TASK PROMPT: Which lines of the records contain the word "summing"? Show each of them.

[Stored data entries]
= = =
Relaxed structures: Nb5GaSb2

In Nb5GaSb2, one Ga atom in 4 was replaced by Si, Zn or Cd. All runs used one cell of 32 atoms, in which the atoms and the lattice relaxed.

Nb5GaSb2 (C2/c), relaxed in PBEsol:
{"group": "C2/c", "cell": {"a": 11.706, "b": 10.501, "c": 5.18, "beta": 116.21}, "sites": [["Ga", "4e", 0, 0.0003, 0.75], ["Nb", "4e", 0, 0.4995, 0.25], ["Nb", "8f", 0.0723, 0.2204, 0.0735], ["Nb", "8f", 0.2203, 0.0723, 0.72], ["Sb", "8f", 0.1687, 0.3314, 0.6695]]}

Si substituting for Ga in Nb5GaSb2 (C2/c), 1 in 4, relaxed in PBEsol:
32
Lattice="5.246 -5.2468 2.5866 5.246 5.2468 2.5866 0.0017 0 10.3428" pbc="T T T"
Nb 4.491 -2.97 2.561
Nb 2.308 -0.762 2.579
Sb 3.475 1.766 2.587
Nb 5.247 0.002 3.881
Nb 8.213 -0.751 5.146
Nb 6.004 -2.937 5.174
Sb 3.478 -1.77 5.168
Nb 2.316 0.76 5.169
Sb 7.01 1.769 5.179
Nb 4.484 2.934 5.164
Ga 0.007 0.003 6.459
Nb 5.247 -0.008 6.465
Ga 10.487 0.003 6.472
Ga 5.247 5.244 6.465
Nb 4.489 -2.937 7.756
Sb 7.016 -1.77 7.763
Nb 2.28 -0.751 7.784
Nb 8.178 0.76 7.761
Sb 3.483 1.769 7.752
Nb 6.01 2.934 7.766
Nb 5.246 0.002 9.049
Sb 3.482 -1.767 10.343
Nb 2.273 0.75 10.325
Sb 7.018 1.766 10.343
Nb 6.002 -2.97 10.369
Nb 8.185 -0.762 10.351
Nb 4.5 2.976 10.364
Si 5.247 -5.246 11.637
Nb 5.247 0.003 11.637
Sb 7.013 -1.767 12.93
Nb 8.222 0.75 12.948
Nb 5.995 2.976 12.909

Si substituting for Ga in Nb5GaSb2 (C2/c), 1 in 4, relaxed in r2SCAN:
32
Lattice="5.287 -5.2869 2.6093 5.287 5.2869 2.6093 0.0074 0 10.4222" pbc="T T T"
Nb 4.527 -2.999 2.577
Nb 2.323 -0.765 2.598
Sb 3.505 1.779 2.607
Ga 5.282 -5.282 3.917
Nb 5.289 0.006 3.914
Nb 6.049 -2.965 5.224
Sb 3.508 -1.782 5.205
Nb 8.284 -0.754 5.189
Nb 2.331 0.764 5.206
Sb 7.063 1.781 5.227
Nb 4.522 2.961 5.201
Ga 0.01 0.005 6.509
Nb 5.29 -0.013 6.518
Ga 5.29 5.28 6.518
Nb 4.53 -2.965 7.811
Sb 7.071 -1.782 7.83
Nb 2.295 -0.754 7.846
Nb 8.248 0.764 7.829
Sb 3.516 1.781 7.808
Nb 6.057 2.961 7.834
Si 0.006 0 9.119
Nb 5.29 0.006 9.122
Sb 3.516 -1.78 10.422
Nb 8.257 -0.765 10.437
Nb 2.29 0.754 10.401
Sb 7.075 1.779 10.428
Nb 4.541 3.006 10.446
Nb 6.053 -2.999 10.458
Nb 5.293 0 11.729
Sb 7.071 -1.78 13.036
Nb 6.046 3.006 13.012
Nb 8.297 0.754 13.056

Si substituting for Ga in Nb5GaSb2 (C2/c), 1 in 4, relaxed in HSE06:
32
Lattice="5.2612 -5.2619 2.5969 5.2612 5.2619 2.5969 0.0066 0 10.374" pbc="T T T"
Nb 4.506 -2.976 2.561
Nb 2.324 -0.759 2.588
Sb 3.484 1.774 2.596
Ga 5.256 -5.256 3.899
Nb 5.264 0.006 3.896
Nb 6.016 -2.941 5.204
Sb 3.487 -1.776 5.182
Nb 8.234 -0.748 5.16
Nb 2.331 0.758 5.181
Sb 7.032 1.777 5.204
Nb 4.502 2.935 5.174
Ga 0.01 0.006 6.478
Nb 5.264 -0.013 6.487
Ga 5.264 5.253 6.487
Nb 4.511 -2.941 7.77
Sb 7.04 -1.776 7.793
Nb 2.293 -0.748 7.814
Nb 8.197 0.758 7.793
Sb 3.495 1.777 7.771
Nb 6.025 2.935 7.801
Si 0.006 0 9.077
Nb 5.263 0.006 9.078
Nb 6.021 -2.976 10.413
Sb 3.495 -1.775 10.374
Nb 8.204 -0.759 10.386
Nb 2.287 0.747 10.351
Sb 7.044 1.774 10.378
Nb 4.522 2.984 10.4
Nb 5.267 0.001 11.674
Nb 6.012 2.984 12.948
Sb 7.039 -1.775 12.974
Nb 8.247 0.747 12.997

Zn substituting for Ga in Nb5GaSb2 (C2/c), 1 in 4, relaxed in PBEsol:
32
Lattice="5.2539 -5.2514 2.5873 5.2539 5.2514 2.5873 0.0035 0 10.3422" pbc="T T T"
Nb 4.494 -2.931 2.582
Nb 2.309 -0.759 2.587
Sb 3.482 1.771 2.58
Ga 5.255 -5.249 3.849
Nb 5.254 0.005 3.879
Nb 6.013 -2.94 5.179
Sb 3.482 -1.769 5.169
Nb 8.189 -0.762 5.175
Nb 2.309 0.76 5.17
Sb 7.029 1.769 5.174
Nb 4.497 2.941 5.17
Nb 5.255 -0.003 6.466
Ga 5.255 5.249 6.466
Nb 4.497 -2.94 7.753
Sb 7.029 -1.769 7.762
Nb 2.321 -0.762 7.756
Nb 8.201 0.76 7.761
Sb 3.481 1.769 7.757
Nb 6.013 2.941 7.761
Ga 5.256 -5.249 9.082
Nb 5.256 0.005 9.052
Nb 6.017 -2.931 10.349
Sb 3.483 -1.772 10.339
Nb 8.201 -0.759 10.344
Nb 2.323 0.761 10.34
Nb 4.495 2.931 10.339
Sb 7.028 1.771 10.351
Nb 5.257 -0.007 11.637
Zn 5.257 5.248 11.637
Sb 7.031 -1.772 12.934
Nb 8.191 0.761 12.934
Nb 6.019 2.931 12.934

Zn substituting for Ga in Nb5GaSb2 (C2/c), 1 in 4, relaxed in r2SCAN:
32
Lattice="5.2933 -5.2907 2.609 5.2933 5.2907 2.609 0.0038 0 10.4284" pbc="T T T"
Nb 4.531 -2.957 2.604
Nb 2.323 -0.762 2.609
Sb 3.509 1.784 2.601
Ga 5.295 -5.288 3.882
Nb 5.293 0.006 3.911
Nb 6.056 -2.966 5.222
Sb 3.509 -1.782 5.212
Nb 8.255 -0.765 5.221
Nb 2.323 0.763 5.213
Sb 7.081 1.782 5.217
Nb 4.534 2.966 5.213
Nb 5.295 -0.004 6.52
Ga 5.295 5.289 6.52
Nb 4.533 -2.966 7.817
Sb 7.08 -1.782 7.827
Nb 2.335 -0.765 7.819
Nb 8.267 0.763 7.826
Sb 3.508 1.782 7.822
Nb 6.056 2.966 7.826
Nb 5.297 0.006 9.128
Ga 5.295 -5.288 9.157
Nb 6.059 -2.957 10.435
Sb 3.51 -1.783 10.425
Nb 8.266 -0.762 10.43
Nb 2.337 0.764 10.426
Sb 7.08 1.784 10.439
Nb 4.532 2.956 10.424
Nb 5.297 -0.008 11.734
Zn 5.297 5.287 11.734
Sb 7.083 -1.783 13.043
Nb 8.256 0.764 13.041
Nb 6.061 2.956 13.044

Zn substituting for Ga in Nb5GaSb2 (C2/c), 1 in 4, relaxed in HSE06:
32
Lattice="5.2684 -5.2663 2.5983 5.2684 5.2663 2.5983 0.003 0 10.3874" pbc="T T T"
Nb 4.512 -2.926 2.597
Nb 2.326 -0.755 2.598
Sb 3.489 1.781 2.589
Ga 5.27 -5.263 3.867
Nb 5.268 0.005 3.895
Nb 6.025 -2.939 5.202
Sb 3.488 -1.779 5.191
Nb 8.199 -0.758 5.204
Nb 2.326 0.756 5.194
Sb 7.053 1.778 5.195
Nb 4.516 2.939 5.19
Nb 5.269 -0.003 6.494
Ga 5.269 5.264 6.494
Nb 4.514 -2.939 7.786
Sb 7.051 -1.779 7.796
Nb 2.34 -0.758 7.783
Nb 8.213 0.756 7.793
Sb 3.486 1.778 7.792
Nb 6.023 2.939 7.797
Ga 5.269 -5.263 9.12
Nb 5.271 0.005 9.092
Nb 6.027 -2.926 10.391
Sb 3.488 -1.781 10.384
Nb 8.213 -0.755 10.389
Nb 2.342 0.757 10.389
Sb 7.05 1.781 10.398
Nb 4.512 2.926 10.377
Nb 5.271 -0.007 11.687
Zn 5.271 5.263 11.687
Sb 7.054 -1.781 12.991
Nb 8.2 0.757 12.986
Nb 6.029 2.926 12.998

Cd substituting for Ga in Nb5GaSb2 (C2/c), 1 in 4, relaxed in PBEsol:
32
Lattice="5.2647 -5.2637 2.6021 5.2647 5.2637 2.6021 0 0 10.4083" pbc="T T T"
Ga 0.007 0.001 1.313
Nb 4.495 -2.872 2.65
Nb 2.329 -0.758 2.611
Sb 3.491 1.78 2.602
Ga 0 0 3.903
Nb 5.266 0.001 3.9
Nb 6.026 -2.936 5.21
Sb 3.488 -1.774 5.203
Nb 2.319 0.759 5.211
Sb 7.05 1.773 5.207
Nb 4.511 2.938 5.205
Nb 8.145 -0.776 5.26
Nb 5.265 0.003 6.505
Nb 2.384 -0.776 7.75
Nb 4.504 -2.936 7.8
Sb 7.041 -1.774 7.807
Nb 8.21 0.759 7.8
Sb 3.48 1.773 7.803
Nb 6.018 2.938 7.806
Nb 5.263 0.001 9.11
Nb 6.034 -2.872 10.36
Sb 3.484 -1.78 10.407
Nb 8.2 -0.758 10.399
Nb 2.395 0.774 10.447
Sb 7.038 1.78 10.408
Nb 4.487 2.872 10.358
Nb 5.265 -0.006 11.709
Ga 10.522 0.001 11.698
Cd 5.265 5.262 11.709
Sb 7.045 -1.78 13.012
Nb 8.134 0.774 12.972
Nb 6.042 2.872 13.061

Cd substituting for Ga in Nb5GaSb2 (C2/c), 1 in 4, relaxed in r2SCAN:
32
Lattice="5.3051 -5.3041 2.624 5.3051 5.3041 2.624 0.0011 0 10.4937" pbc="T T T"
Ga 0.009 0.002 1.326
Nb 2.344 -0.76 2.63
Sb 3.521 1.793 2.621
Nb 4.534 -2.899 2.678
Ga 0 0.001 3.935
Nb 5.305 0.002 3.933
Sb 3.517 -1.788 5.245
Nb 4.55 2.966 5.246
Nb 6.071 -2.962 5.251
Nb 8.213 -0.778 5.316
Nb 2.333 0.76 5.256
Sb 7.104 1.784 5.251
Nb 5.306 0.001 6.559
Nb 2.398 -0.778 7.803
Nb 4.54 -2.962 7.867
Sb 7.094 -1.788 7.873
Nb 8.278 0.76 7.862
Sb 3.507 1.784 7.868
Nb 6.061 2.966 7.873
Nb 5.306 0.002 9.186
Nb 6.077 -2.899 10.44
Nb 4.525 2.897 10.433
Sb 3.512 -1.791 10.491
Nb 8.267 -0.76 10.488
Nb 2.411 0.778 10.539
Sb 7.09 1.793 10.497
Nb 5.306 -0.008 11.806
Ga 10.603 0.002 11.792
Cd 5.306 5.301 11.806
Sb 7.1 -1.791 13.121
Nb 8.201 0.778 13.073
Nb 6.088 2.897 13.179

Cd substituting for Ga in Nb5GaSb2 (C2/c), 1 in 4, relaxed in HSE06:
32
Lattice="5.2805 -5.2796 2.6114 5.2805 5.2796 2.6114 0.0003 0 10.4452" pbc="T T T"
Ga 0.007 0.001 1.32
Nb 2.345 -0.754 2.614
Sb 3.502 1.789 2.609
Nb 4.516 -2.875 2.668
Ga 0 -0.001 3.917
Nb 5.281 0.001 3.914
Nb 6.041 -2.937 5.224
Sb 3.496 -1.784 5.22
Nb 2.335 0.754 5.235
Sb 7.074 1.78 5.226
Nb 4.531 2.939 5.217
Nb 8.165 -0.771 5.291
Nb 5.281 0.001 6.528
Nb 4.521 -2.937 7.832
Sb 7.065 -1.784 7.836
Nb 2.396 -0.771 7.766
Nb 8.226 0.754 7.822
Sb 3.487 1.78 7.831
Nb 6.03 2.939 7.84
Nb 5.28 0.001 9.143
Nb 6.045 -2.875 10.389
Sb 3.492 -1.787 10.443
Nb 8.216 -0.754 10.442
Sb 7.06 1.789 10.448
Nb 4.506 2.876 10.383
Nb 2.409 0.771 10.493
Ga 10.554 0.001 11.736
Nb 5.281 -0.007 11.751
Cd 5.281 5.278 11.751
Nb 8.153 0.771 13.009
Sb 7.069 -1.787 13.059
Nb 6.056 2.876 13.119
= = =
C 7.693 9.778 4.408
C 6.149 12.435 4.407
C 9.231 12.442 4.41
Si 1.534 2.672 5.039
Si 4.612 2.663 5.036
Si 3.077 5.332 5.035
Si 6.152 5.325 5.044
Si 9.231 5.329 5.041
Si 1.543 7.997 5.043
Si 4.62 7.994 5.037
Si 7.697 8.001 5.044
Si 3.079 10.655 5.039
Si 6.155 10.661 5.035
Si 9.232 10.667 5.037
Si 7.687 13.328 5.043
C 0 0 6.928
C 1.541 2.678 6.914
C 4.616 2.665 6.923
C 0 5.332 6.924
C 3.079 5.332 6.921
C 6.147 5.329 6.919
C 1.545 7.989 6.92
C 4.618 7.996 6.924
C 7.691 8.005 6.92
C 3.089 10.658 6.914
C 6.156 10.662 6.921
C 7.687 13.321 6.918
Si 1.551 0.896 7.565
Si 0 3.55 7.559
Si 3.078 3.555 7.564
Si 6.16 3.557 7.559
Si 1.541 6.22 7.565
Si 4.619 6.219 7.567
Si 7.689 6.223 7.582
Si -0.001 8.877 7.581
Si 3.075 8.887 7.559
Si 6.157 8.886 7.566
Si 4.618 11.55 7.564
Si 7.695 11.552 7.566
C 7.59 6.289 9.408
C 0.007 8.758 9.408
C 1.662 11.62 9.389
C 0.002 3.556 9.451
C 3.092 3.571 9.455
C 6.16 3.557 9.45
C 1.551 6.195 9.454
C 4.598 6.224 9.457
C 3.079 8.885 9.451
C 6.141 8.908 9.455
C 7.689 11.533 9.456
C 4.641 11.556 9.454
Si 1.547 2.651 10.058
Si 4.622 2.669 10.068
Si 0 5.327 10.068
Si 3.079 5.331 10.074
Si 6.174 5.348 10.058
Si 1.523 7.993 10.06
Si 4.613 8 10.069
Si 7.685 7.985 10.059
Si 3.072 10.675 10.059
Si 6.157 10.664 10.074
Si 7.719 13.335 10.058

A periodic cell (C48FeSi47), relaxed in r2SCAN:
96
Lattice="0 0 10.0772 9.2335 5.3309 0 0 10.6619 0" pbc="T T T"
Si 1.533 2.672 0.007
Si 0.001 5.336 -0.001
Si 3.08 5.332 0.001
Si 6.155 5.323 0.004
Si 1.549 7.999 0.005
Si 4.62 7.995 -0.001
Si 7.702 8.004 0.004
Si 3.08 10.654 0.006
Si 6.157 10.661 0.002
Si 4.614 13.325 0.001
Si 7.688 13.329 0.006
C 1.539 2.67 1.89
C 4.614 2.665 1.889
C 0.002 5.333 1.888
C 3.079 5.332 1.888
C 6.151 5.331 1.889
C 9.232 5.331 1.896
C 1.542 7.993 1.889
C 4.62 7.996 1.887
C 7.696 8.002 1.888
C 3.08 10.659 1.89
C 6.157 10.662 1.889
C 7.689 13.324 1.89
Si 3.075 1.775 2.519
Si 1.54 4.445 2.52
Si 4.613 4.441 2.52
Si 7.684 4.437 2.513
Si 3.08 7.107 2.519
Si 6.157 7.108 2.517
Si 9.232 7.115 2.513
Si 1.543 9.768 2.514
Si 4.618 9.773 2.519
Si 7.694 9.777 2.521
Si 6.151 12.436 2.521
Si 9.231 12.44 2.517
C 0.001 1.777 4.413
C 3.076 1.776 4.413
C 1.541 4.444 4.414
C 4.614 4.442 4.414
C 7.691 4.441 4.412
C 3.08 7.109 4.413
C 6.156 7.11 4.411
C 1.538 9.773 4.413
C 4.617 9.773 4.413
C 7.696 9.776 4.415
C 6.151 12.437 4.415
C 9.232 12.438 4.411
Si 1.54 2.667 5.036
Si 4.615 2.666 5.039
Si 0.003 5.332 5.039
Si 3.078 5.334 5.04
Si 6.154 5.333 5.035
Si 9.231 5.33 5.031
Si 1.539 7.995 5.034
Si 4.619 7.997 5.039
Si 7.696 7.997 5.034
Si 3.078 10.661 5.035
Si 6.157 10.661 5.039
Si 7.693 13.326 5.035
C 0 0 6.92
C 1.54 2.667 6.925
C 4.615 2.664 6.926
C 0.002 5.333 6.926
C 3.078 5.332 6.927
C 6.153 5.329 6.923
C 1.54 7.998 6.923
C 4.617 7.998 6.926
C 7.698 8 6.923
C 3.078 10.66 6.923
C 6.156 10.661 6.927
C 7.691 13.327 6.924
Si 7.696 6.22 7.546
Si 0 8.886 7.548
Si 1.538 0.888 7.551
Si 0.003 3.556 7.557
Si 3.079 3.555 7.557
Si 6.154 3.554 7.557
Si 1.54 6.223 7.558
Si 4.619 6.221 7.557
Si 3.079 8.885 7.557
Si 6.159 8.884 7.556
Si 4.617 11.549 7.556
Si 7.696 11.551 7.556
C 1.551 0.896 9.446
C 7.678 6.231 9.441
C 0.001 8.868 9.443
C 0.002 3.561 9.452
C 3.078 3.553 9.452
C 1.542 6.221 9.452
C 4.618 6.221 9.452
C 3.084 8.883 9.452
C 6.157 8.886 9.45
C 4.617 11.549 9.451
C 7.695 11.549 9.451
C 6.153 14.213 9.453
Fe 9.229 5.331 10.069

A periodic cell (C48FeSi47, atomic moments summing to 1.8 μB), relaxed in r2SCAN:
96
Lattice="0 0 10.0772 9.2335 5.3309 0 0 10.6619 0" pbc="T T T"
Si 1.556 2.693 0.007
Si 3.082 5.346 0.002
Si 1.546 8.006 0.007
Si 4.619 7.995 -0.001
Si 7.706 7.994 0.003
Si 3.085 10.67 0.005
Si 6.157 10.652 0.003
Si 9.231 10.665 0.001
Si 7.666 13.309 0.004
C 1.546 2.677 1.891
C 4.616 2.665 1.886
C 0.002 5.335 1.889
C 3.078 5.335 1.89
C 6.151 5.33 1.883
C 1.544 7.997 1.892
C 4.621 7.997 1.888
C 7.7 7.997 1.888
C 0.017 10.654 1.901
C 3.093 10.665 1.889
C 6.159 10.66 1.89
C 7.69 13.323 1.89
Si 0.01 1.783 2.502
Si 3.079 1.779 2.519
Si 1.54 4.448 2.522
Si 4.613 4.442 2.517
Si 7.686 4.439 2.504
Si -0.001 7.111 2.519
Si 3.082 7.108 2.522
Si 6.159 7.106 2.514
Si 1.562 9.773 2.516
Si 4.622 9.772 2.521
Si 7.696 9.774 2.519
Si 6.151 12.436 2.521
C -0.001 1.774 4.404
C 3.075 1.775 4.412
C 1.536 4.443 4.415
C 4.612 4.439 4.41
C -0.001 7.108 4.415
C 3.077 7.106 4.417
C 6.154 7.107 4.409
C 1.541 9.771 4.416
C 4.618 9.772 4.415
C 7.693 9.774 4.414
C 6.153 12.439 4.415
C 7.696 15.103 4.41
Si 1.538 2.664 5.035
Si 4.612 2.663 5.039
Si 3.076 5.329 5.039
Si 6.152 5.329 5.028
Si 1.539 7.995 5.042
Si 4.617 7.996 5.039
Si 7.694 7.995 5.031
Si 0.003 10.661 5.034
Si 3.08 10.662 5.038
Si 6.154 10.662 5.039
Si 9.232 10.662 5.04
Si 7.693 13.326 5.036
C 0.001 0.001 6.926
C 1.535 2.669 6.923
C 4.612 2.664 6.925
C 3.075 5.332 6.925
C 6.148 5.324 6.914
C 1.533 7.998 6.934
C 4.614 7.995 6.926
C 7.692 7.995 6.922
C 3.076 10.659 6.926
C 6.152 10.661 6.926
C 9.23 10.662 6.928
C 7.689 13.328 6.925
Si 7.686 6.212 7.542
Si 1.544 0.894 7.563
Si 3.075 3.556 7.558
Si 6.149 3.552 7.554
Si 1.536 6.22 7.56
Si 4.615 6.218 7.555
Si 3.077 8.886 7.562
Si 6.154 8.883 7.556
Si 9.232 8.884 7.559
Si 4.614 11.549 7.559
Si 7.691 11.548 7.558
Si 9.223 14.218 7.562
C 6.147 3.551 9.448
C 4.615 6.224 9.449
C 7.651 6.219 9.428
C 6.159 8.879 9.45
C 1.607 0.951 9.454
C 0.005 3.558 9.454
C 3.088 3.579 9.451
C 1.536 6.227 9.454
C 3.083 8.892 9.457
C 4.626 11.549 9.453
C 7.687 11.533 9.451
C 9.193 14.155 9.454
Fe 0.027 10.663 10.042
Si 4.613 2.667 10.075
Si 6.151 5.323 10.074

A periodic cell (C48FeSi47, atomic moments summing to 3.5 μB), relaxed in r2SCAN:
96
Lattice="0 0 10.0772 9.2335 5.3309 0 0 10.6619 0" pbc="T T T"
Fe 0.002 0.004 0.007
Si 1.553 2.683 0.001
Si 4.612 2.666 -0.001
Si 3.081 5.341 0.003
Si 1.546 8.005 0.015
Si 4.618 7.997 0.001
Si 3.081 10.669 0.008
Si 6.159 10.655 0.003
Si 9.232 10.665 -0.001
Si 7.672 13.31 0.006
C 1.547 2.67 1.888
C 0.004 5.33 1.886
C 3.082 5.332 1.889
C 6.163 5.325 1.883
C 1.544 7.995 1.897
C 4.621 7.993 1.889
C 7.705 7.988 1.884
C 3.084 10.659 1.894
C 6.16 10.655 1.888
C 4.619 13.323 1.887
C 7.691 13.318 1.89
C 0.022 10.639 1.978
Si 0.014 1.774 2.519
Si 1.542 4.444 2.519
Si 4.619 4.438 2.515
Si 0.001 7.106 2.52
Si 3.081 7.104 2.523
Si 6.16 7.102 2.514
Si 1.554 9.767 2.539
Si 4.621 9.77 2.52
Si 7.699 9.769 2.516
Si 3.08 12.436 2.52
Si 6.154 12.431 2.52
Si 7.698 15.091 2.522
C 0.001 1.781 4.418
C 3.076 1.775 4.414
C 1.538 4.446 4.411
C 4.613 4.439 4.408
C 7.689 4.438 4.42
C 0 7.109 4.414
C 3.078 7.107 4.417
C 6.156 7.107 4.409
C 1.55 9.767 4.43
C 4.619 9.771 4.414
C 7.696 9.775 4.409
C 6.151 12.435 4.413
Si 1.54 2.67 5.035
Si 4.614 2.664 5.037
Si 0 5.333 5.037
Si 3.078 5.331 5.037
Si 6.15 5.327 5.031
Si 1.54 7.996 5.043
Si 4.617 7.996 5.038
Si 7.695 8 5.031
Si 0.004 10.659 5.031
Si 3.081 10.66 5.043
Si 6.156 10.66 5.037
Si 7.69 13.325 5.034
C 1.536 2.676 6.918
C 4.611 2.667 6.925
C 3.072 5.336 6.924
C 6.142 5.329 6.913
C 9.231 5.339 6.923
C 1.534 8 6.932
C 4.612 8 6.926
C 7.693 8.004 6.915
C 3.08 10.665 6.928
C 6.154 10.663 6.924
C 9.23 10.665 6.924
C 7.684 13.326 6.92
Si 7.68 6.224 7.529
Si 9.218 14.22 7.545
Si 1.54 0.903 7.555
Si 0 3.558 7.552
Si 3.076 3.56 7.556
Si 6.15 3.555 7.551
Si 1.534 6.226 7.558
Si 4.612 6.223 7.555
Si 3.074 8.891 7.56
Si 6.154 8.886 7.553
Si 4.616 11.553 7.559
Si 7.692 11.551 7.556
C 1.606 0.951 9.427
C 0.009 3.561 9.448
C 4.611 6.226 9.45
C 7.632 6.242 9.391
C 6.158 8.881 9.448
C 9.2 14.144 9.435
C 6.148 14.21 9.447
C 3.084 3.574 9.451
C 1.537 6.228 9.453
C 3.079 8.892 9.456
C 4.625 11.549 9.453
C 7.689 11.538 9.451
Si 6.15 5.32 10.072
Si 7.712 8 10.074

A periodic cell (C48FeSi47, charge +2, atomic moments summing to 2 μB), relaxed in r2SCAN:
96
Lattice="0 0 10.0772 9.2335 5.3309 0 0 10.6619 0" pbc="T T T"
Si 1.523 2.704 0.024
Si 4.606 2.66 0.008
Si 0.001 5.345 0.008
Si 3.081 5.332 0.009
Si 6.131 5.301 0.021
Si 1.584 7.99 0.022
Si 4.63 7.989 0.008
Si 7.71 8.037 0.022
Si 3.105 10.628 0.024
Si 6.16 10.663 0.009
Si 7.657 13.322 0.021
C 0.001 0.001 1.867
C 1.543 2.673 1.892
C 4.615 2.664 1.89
= = =
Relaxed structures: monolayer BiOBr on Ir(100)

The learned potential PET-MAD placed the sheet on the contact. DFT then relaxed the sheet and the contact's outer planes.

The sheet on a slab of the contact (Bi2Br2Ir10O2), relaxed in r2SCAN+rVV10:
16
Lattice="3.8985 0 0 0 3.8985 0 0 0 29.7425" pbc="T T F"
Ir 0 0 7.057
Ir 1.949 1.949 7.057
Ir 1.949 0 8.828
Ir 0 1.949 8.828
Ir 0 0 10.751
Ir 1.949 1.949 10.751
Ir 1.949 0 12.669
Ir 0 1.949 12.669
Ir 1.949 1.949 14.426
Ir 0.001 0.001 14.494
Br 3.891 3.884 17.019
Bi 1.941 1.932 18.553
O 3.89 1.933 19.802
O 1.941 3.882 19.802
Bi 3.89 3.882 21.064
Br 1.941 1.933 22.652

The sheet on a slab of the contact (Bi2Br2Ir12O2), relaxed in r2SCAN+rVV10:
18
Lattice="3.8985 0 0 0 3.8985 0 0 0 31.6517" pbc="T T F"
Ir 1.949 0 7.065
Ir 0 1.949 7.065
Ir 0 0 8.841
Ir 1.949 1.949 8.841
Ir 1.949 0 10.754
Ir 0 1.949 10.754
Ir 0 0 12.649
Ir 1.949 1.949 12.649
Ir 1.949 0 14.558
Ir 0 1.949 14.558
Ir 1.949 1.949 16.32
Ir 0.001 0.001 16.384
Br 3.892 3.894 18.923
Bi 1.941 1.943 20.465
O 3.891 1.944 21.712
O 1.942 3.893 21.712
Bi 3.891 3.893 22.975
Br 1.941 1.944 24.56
= = =
ANSWER TO THIS EXERCISE:
A periodic cell (C48FeSi47, atomic moments summing to 1.8 μB), relaxed in r2SCAN:
A periodic cell (C48FeSi47, atomic moments summing to 3.5 μB), relaxed in r2SCAN:
A periodic cell (C48FeSi47, charge +2, atomic moments summing to 2 μB), relaxed in r2SCAN:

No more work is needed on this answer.